Your answer must be every line of the data below that holds the string "atom", copied exactly.

>>>>

Se -6.574 12.187 -1.205
Se -9.273 8.948 -1.146
Se -1.319 12.187 -1.14
Se -3.948 14.439 -1.09
Cu -5.181 10.621 -0.085
Cu -0.032 5.229 -0.016
Cu -5.175 5.278 0.039
B -2.618 7.914 0.026
Cu -0.054 10.61 0.031
B -2.664 13.293 0.047
Se -6.728 9.224 1.048
Se -1.637 3.975 1.141
Se -3.683 6.624 1.246
Se -1.575 9.258 1.249
Se -3.718 11.934 1.218
Cu -5.287 7.935 2.396
B -2.668 10.596 2.42
Cu -2.672 7.95 4.808

Ge in place of one Se atom (B12Cu12GeSe23, charge -2), loosely relaxed in r2SCAN:
48
Lattice="-7.9308 2.6436 -4.8357 -2.6436 7.9308 4.8357 2.6436 7.9308 -4.8357" pbc="T T T"
Cu -5.254 10.605 -9.599
Cu -5.282 7.94 -7.279
Se -6.612 6.401 -6.064
Se -3.95 9.465 -6.039
Se -6.61 11.639 -6.024
B -5.278 10.549 -4.867
B -5.356 5.268 -4.817
Cu -7.933 7.926 -4.808
Cu -2.62 7.937 -4.798
Cu -7.913 13.226 -4.816
Se 1.069 6.616 -3.653
Se -4.188 11.897 -3.663
Ge -6.398 3.971 -3.631
Se -4.211 6.622 -3.633
Se -6.354 9.258 -3.612
Se -1.047 9.25 -3.613
Se -6.332 14.55 -3.643
B -5.342 2.673 -2.474
Cu -7.9 5.237 -2.472
Cu -2.682 5.266 -2.4
B -5.285 7.906 -2.426
B 0.008 7.913 -2.415
Cu -7.933 10.59 -2.398
Cu -2.645 10.566 -2.428
B -5.263 13.206 -2.45
Se -1.317 1.553 -1.22
Se -3.953 3.66 -1.199
Se -6.63 6.847 -1.227
Se -1.334 6.843 -1.207
Se -9.278 9.032 -1.192
Se -3.976 9.018 -1.195
Se -1.326 12.138 -1.205
Se -6.609 12.195 -1.234
Se -3.95 14.295 -1.215
B -2.615 2.65 -0.015
Cu -5.254 5.278 -0.049
B -2.652 7.938 -0.011
B -7.911 7.965 -0.019
Cu -5.343 10.592 -0.004
B -2.664 13.217 0.002
Se -3.714 6.604 1.204
Se -6.861 9.24 1.221
Se -1.586 9.262 1.217
Se -3.741 11.89 1.204
Se -1.555 3.958 1.252
B -2.629 5.275 2.399
Cu -5.287 7.929 2.405
B -2.66 10.59 2.43

Ge in place of one Se atom (B12Cu12GeSe23), loosely relaxed in r2SCAN:
48
Lattice="-7.9308 2.6436 -4.8357 -2.6436 7.9308 4.8357 2.6436 7.9308 -4.8357" pbc="T T T"
Cu -5.309 10.702 -9.55
Cu -5.321 13.094 -7.364
Cu -5.272 7.963 -7.282
B -2.628 10.582 -7.207
Se -6.591 6.393 -6.075
Se -3.939 9.465 -6.018
Se -6.621 11.621 -6.013
B -5.275 5.267 -4.897
B -5.3 15.854 -4.85
Cu -7.924 7.916 -4.816
Cu -2.611 7.928 -4.801
B -5.274 10.546 -4.846
B 0.002 10.588 -4.816
Se -4.199 11.896 -3.651
Ge -6.276 3.96 -3.636
Se -4.206 6.595 -3.638
Se 1.051 6.613 -3.634
Se -6.355 9.242 -3.621
Se -1.063 9.253 -3.596
Se -6.356 14.541 -3.646
B -5.281 7.895 -2.458
B -5.276 13.213 -2.459
Cu -2.662 5.275 -2.407
B -0.015 7.907 -2.404
Cu -7.933 10.586 -2.424
Cu -2.655 10.569 -2.417
B -0.027 13.253 -2.403
Se -6.635 6.794 -1.291
Se -1.336 1.591 -1.22
Se -3.944 3.697 -1.176
Se -1.333 6.831 -1.201
Se -3.978 8.988 -1.208
Se -9.27 9.069 -1.153
Se -6.583 12.162 -1.248
Se -1.336 12.151 -1.209
Se -3.965 14.308 -1.219
Cu -5.274 5.303 -0.01
B -2.649 7.93 -0.015
Cu -5.287 10.574 -0.025
Cu -0.002 10.582 0.003
B -2.663 13.223 -0.012
Se -1.583 3.995 1.24
Se -3.73 6.629 1.209
Se -6.857 9.253 1.176
Se -1.583 9.261 1.207
Se -3.736 11.899 1.196
Cu -5.299 7.949 2.421
B -2.642 10.603 2.407

Ge in place of one Se atom (B12Cu12GeSe23, charge +2), loosely relaxed in r2SCAN:
48
Lattice="-7.9308 2.6436 -4.8357 -2.6436 7.9308 4.8357 2.6436 7.9308 -4.8357" pbc="T T T"
Cu -5.26 7.994 -7.299
Cu -5.399 13.202 -7.216
B -2.688 10.53 -7.143
Se -6.594 6.424 -6.113
Se -3.957 9.435 -5.961
Se -6.574 11.586 -6.039
B -5.344 5.32 -4.896
Cu -7.911 7.942 -4.863
Cu -7.867 13.203 -4.871
Cu -2.625 7.872 -4.786
Cu 2.574 7.958 -4.829
B -5.276 10.538 -4.782
B 0.011 10.583 -4.802
Cu -2.613 13.197 -4.819
B -5.297 15.861 -4.819
Ge -6.373 3.949 -3.642
Se -4.247 6.564 -3.615
Se 1.054 6.601 -3.638
Se -6.374 9.24 -3.6
Se -1.06 9.254 -3.614
Se -4.209 11.898 -3.616
Se -6.353 14.54 -3.633
Cu -2.649 5.274 -2.424
B -5.287 7.918 -2.437
B -0.019 7.912 -2.425
Cu -7.931 10.61 -2.424
Cu -2.642 10.573 -2.421
B -5.296 13.22 -2.421
Se -1.292 1.605 -1.217
Se -3.949 3.692 -1.202
Se -6.602 6.807 -1.237
Se -1.329 6.849 -1.224
Se -3.973 9.012 -1.21
Se -9.228 9.062 -1.172
Se -1.297 12.137 -1.22
Se -6.619 12.158 -1.209
Se -3.957 14.292 -1.21
B -2.644 7.945 -0.025
Cu -5.303 10.566 -0.015
B -2.644 13.19 -0.023
Se -1.561 4.017 1.188
Se -3.707 6.633 1.204
Se -6.873 9.282 1.221
Se -1.549 9.265 1.174
Se -3.729 11.891 1.183
B -2.65 5.338 2.44
Cu -5.283 7.955 2.445
B -2.609 10.609 2.374

Ge in place of one Se atom (B12Cu12GeSe23, charge -1, atomic moments summing to 0.6 μB), loosely relaxed in r2SCAN:
48
Lattice="-7.9308 2.6436 -4.8357 -2.6436 7.9308 4.8357 2.6436 7.9308 -4.8357" pbc="T T T"
Cu -5.291 10.652 -9.579
Cu -5.28 7.957 -7.278
Cu -5.312 13.131 -7.348
Se -6.593 6.397 -6.071
Se -3.941 9.467 -6.027
Se -6.623 11.633 -6.017
B -5.298 5.278 -4.854
B -5.279 10.549 -4.859
Cu -7.921 7.925 -4.818
Cu -2.615 7.933 -4.802
Cu -7.926 13.23 -4.821
Se -4.192 11.888 -3.652
Ge -6.332 3.969 -3.633
Se -4.2 6.613 -3.628
Se 1.054 6.614 -3.642
Se -6.351 9.249 -3.614
Se -1.056 9.25 -3.612
Se -6.352 14.547 -3.634
B -5.271 13.205 -2.454
B -5.294 2.654 -2.428
Cu -2.662 5.27 -2.401
B -5.283 7.901 -2.436
B -0.007 7.912 -2.41
Cu -7.935 10.586 -2.413
Cu -2.642 10.566 -2.421
Cu -2.654 15.862 -2.419
Se -6.634 6.817 -1.259
Se -1.332 1.574 -1.222
Se -3.95 3.683 -1.193
Se -1.333 6.84 -1.202
Se -9.269 9.043 -1.167
Se -3.973 9.005 -1.202
Se -1.328 12.149 -1.205
Se -6.599 12.176 -1.239
Se -3.961 14.297 -1.214
B -2.631 2.657 0.001
Cu -5.267 5.283 -0.025
B -7.923 7.934 -0.015
B -2.652 7.935 -0.009
Cu -5.319 10.575 -0.017
B -2.667 13.217 -0.004
Se -1.569 3.988 1.234
Se -3.726 6.616 1.208
Se -6.854 9.234 1.201
Se -1.585 9.263 1.215
Se -3.739 11.887 1.198
B -2.648 5.303 2.417
B -2.65 10.597 2.423

Ge in place of one Se atom (B12Cu12GeSe23, charge +1, atomic moments summing to 0.8 μB), relaxed in r2SCAN:
48
Lattice="-7.9308 2.6436 -4.8357 -2.6436 7.9308 4.8357 2.6436 7.9308 -4.8357" pbc="T T T"
Cu -5.259 7.99 -7.3
Cu -5.357 13.164 -7.28
B -2.669 10.56 -7.176
Se -6.585 6.417 -6.11
Se -3.943 9.447 -5.987
Se -6.589 11.606 -6.04
B -5.312 5.301 -4.905
Cu -7.911 7.932 -4.857
Cu -7.893 13.212 -4.859
Cu -2.602 7.901 -4.802
Cu 2.6 7.999 -4.8
B -5.272 10.541 -4.82
B -5.294 15.859 -4.842
Ge -6.325 3.952 -3.654
Se -4.222 6.584 -3.637
Se 1.055 6.608 -3.646
Se -6.362 9.239 -3.619
Se -1.055 9.257 -3.613
Se -4.2 11.895 -3.64
Se -6.354 14.546 -3.647
B -5.277 7.909 -2.455
B -5.284 13.218 -2.45
Cu -2.649 5.281 -2.425
B -0.013 7.912 -2.426
Cu -7.926 10.602 -2.434
Cu -2.642 10.571 -2.426
Se -6.603 6.803 -1.261
Se -1.311 1.601 -1.23
Se -3.942 3.697 -1.201
Se -1.326 6.844 -1.222
Se -3.973 9.005 -1.218
Se -9.242 9.064 -1.176
Se -1.309 12.143 -1.22
Se -6.6 12.165 -1.236
Se -3.955 14.3 -1.228
B -2.634 2.658 0.018
Cu -5.253 5.279 0.005
B -2.642 7.941 -0.032
Cu -5.293 10.576 -0.031
B -2.649 13.207 -0.027
Se -1.567 4.011 1.201
Se -3.714 6.638 1.202
Se -6.871 9.281 1.189
Se -1.561 9.265 1.181
Se -3.727 11.898 1.181
B -2.658 5.33 2.426
Cu -5.295 7.965 2.418
B -2.618 10.61 2.381

Sn in place of one Se atom (B12Cu12Se23Sn, charge -2), loosely relaxed in r2SCAN:
48
Lattice="-7.9308 2.6436 -4.8357 -2.6436 7.9308 4.8357 2.6436 7.9308 -4.8357" pbc="T T T"
Cu -5.25 7.983 -7.314
B -2.63 10.534 -7.223
Cu -5.363 13.238 -7.184
Se -6.599 6.449 -6.115
Se -3.932 9.432 -6
Se -6.624 11.602 -5.986
B -5.31 5.351 -4.898
Cu -7.927 7.923 -4.809
Cu -2.6 7.929 -4.767
B -5.267 10.533 -4.847
Cu -7.896 13.239 -4.815
Se 1.041 6.599 -3.66
Se -4.174 11.893 -3.664
Sn -6.471 3.964 -3.634
Se -4.199 6.632 -3.626
Se -1.031 9.247 -3.601
Se -6.359 9.258 -3.598
Se -6.316 14.563 -3.645
B -5.24 13.219 -2.463
Cu -2.69 5.256 -2.401
B -5.287 7.909 -2.426
B 0.005 7.898 -2.409
Cu -7.93 10.612 -2.397
Cu -2.64 10.558 -2.422
Se -1.323 1.564 -1.25
Se -6.605 12.232 -1.257
Se -3.938 3.642 -1.177
Se -1.342 6.836 -1.203
Se -6.631 6.863 -1.212
Se -9.266 9.026 -1.217
Se -3.982 9.02 -1.19
Se -1.324 12.132 -1.202
Se -3.947 14.305 -1.214
Cu -5.25 5.275 -0.06
B -2.594 2.639 -0.003
B -2.653 7.943 -0.009
B -7.903 7.983 -0.006
Cu -5.372 10.604 -0.02
B -2.68 13.204 -0.002
Cu -0.076 15.786 -0.045
Se -3.711 6.599 1.195
Se -6.833 9.227 1.241
Se -1.584 9.273 1.209
Se -3.757 11.882 1.189
Se -1.559 3.967 1.252
B -2.635 5.27 2.387
Cu -5.267 7.905 2.405
B -2.661 10.602 2.412

Sn in place of one Se atom (B12Cu12Se23Sn), loosely relaxed in r2SCAN:
48
Lattice="-7.9308 2.6436 -4.8357 -2.6436 7.9308 4.8357 2.6436 7.9308 -4.8357" pbc="T T T"
Cu -5.258 7.994 -7.308
B -2.617 10.527 -7.11
Cu -5.459 13.231 -7.129
Se -6.589 6.442 -6.112
Se -3.929 9.412 -5.963
Se -6.627 11.575 -5.973
B -5.26 5.345 -4.949
Cu -7.91 7.933 -4.823
Cu -2.568 7.91 -4.755
B -5.258 10.523 -4.817
Cu -7.914 13.227 -4.831
B -5.286 15.859 -4.832
Sn -6.414 3.955 -3.632
Se -4.192 6.602 -3.626
Se 1.031 6.596 -3.64
Se -6.354 9.241 -3.595
Se -1.032 9.257 -3.581
Se -4.189 11.892 -3.643
Se -6.347 14.55 -3.642
B -5.261 13.221 -2.461
Cu -2.665 5.251 -2.402
B -5.27 7.9 -2.449
B -0.015 7.893 -2.401
Cu -7.933 10.609 -2.424
Cu -2.644 10.564 -2.417
Se -6.586 12.196 -1.26
Se -1.332 1.602 -1.244
Se -6.601 6.81 -1.24
Se -1.344 6.828 -1.204
Se -9.244 9.042 -1.192
Se -3.979 9.004 -1.202
Se -1.321 12.143 -1.212
Se -3.953 14.315 -1.223
Se -3.928 3.665 -1.147
Cu -0.134 15.83 -0.065
B -2.607 2.649 0.035
Cu -5.244 5.28 0.007
B -2.65 7.94 -0.016
Cu -5.316 10.585 -0.033
B -2.666 13.211 -0.022
Se -1.564 4.01 1.237
Se -3.72 6.635 1.212
Se -6.867 9.262 1.193
Se -1.582 9.274 1.203
Se -3.743 11.893 1.177
B -2.661 5.31 2.412
Cu -5.292 7.954 2.411
B -2.637 10.62 2.394

Sn in place of one Se atom (B12Cu12Se23Sn, charge +2), loosely relaxed in r2SCAN:
48
Lattice="-7.9308 2.6436 -4.8357 -2.6436 7.9308 4.8357 2.6436 7.9308 -4.8357" pbc="T T T"
Cu -5.262 8.013 -7.32
B -2.677 10.417 -7.042
Cu -5.53 13.324 -7.019
Se -6.617 6.479 -6.146
Se -6.573 11.542 -6.029
Se -3.962 9.346 -5.888
B -5.346 5.413 -4.974
Cu -7.849 13.192 -4.891
B -5.274 10.5 -4.759
B 0.013 10.582 -4.784
Cu -2.61 13.188 -4.808
B -5.296 15.858 -4.788
Cu -2.567 7.827 -4.731
Sn -6.478 3.918 -3.63
Se -4.265 6.567 -3.615
Se 1.02 6.577 -3.637
Se -6.404 9.236 -3.577
Se -1.048 9.255 -3.589
Se -4.215 11.881 -3.616
Se -6.364 14.538 -3.621
Cu -2.68 5.246 -2.424
B -5.299 7.92 -2.433
B -0.033 7.894 -2.424
Cu -7.95 10.634 -2.402
Cu -2.649 10.563 -2.414
B -5.294 13.213 -2.428
Se -1.297 1.639 -1.223
Se -3.967 3.657 -1.171
Se -6.59 6.83 -1.183
Se -1.36 6.842 -1.234
Se -9.222 9.039 -1.18
Se -3.995 9.014 -1.203
Se -1.299 12.124 -1.219
Se -6.633 12.182 -1.203
Se -3.949 14.281 -1.222
Cu -0.235 15.76 -0.176
Cu -0.001 5.317 -0.029
B -2.655 7.949 -0.031
Cu -5.335 10.565 0.007
B -2.657 13.168 -0.034
Se -1.557 4.017 1.193
Se -3.701 6.624 1.2
Se -1.556 9.273 1.167
Se -3.746 11.886 1.176
Se -6.865 9.253 1.267
B -2.653 5.323 2.431
B -2.609 10.625 2.352
Cu -5.228 7.937 2.472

<<<<

→ **EXERCISE RESULT**
Ge in place of one Se atom (B12Cu12GeSe23, charge -2), loosely relaxed in r2SCAN:
Ge in place of one Se atom (B12Cu12GeSe23), loosely relaxed in r2SCAN:
Ge in place of one Se atom (B12Cu12GeSe23, charge +2), loosely relaxed in r2SCAN:
Ge in place of one Se atom (B12Cu12GeSe23, charge -1, atomic moments summing to 0.6 μB), loosely relaxed in r2SCAN:
Ge in place of one Se atom (B12Cu12GeSe23, charge +1, atomic moments summing to 0.8 μB), relaxed in r2SCAN:
Sn in place of one Se atom (B12Cu12Se23Sn, charge -2), loosely relaxed in r2SCAN:
Sn in place of one Se atom (B12Cu12Se23Sn), loosely relaxed in r2SCAN:
Sn in place of one Se atom (B12Cu12Se23Sn, charge +2), loosely relaxed in r2SCAN:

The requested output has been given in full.